• EXERCISE DETAILS:
From the data below, set down exactly the lines between the one holding "160 J/(mol K)" and the one holding "K 314.9 kJ/mol", inclusive, and no others.

• Collected data entries:

• • • • • • •

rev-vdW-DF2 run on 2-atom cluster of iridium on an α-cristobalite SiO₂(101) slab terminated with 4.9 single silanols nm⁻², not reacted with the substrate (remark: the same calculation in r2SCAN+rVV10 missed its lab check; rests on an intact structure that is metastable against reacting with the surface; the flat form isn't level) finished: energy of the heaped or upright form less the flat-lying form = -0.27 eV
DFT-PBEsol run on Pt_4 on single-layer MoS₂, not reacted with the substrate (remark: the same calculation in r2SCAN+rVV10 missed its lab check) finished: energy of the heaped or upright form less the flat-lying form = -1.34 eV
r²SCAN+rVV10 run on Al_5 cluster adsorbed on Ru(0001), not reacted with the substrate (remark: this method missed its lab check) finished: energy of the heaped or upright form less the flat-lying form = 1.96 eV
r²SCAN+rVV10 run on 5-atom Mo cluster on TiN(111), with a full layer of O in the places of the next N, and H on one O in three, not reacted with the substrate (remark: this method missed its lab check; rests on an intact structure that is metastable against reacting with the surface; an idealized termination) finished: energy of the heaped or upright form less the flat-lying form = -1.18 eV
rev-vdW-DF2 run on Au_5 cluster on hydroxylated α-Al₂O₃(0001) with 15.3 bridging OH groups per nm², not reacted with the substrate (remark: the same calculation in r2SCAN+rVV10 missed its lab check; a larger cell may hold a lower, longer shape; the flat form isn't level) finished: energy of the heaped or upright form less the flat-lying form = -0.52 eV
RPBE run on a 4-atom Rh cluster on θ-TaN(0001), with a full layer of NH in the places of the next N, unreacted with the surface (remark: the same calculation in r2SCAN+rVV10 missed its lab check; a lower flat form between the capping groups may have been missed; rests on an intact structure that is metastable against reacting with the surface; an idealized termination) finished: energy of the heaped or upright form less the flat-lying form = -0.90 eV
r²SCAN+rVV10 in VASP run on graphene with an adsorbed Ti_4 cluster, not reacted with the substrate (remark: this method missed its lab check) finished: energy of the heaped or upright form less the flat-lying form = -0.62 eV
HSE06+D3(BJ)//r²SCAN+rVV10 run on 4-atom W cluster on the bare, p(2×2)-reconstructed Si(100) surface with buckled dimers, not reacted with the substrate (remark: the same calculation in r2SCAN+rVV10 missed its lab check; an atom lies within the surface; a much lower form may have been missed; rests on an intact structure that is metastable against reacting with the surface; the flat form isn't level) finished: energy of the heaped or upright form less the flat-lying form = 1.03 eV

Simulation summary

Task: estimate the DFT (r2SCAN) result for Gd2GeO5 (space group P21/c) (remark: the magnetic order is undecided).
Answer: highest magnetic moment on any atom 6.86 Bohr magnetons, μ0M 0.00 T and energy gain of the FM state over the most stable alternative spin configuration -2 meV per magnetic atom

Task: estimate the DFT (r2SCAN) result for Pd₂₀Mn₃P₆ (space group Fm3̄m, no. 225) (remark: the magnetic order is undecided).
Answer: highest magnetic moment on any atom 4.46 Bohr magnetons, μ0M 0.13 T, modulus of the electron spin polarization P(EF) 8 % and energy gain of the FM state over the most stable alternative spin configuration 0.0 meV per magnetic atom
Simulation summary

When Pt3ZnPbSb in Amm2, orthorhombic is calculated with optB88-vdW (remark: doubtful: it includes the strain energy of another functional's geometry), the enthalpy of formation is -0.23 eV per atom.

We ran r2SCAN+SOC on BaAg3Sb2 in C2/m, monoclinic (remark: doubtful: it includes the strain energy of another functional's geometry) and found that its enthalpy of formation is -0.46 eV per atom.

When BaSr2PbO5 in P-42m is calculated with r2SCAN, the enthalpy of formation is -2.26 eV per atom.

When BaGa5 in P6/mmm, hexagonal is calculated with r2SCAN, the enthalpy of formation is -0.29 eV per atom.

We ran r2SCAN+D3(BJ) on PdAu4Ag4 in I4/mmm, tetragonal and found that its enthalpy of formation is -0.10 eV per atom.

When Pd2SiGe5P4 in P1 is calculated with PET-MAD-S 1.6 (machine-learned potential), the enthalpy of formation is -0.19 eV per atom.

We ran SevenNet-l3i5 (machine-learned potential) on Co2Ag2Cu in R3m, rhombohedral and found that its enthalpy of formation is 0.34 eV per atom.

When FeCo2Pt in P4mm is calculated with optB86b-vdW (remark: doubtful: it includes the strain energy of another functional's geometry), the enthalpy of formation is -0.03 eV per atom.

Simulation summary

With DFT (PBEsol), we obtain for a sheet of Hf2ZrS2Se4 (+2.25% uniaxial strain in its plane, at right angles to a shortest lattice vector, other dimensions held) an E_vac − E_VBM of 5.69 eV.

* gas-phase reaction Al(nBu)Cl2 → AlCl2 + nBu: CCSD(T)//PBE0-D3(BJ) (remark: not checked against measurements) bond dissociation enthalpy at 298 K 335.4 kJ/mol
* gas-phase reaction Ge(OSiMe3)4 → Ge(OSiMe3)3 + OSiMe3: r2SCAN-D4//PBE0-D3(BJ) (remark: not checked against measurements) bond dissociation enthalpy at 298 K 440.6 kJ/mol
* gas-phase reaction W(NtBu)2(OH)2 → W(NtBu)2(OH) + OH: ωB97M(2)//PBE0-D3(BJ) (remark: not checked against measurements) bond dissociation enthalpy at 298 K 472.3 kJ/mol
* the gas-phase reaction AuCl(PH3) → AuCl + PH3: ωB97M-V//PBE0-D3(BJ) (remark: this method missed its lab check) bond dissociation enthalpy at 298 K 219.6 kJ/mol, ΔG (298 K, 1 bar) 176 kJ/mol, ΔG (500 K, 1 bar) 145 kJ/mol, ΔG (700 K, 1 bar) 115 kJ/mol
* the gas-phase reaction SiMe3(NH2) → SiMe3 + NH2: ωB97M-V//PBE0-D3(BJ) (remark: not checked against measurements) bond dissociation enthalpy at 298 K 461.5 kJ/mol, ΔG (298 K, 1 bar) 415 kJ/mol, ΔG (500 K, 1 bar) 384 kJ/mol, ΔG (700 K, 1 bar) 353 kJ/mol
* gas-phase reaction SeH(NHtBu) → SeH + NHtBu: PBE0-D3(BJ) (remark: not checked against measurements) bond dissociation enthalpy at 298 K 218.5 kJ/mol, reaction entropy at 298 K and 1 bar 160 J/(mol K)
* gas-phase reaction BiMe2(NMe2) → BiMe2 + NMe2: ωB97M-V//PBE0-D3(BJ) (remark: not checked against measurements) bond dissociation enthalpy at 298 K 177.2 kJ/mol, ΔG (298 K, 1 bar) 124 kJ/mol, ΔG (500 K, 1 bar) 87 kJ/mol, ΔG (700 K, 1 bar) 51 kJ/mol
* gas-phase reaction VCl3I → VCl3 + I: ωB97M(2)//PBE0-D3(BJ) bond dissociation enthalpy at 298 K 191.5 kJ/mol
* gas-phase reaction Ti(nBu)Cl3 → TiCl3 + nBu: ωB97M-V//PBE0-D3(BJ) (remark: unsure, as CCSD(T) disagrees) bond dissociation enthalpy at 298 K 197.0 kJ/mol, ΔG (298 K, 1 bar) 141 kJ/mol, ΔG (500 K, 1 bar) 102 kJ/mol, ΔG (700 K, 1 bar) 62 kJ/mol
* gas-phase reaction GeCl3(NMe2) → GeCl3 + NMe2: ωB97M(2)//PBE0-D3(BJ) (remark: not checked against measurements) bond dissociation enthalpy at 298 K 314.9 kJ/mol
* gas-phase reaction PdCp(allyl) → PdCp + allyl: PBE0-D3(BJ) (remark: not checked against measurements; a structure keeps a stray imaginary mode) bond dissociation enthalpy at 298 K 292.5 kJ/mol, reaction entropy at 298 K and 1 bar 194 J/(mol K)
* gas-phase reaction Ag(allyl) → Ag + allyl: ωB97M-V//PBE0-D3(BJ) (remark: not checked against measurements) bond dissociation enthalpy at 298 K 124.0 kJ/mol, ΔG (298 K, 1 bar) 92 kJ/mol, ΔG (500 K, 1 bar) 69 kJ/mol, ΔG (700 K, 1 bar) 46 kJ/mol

• • • • • • •

• RESULT:
* gas-phase reaction SeH(NHtBu) → SeH + NHtBu: PBE0-D3(BJ) (remark: not checked against measurements) bond dissociation enthalpy at 298 K 218.5 kJ/mol, reaction entropy at 298 K and 1 bar 160 J/(mol K)
* gas-phase reaction BiMe2(NMe2) → BiMe2 + NMe2: ωB97M-V//PBE0-D3(BJ) (remark: not checked against measurements) bond dissociation enthalpy at 298 K 177.2 kJ/mol, ΔG (298 K, 1 bar) 124 kJ/mol, ΔG (500 K, 1 bar) 87 kJ/mol, ΔG (700 K, 1 bar) 51 kJ/mol
* gas-phase reaction VCl3I → VCl3 + I: ωB97M(2)//PBE0-D3(BJ) bond dissociation enthalpy at 298 K 191.5 kJ/mol
* gas-phase reaction Ti(nBu)Cl3 → TiCl3 + nBu: ωB97M-V//PBE0-D3(BJ) (remark: unsure, as CCSD(T) disagrees) bond dissociation enthalpy at 298 K 197.0 kJ/mol, ΔG (298 K, 1 bar) 141 kJ/mol, ΔG (500 K, 1 bar) 102 kJ/mol, ΔG (700 K, 1 bar) 62 kJ/mol
* gas-phase reaction GeCl3(NMe2) → GeCl3 + NMe2: ωB97M(2)//PBE0-D3(BJ) (remark: not checked against measurements) bond dissociation enthalpy at 298 K 314.9 kJ/mol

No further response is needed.